# WORK REQUEST
In the data, extract each line that holds the string "case".
*** Opening DATA EXTRACT ***
{"formula": "Re2Hf", "sg": "P63/mmc", "case": "r2SCAN structure", "xc": "LAK", "product ρλ of resistivity and mean free path (constant mean free path, along a) [×10⁻¹⁶ Ω m²]": 13.3, "product ρλ of resistivity and mean free path (constant mean free path, along c) [×10⁻¹⁶ Ω m²]": 10.5, "product ρλ of resistivity and mean free path (constant mean free path, from the conductivity's mean over directions) [×10⁻¹⁶ Ω m²]": 12.2}
{"formula": "Hf2CuSb3", "sg": "P-4m2", "case": "r2SCAN structure", "xc": "PBEsol", "product ρλ of resistivity and mean free path (constant mean free path, along a) [×10⁻¹⁶ Ω m²]": 14.2, "product ρλ of resistivity and mean free path (constant mean free path, along c) [×10⁻¹⁶ Ω m²]": 32.1, "product ρλ of resistivity and mean free path (constant mean free path, from the conductivity's mean over directions) [×10⁻¹⁶ Ω m²]": 17.5}
{"formula": "Ag", "xc": "TASK", "remark": "not checked against measurements", "product ρλ of resistivity and mean free path (constant mean free path) [×10⁻¹⁶ Ω m²]": 8.49}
*** Closing DATA EXTRACT ***
# SOLUTION FOR THIS EXERCISE
{"formula": "Re2Hf", "sg": "P63/mmc", "case": "r2SCAN structure", "xc": "LAK", "product ρλ of resistivity and mean free path (constant mean free path, along a) [×10⁻¹⁶ Ω m²]": 13.3, "product ρλ of resistivity and mean free path (constant mean free path, along c) [×10⁻¹⁶ Ω m²]": 10.5, "product ρλ of resistivity and mean free path (constant mean free path, from the conductivity's mean over directions) [×10⁻¹⁶ Ω m²]": 12.2}
{"formula": "Hf2CuSb3", "sg": "P-4m2", "case": "r2SCAN structure", "xc": "PBEsol", "product ρλ of resistivity and mean free path (constant mean free path, along a) [×10⁻¹⁶ Ω m²]": 14.2, "product ρλ of resistivity and mean free path (constant mean free path, along c) [×10⁻¹⁶ Ω m²]": 32.1, "product ρλ of resistivity and mean free path (constant mean free path, from the conductivity's mean over directions) [×10⁻¹⁶ Ω m²]": 17.5}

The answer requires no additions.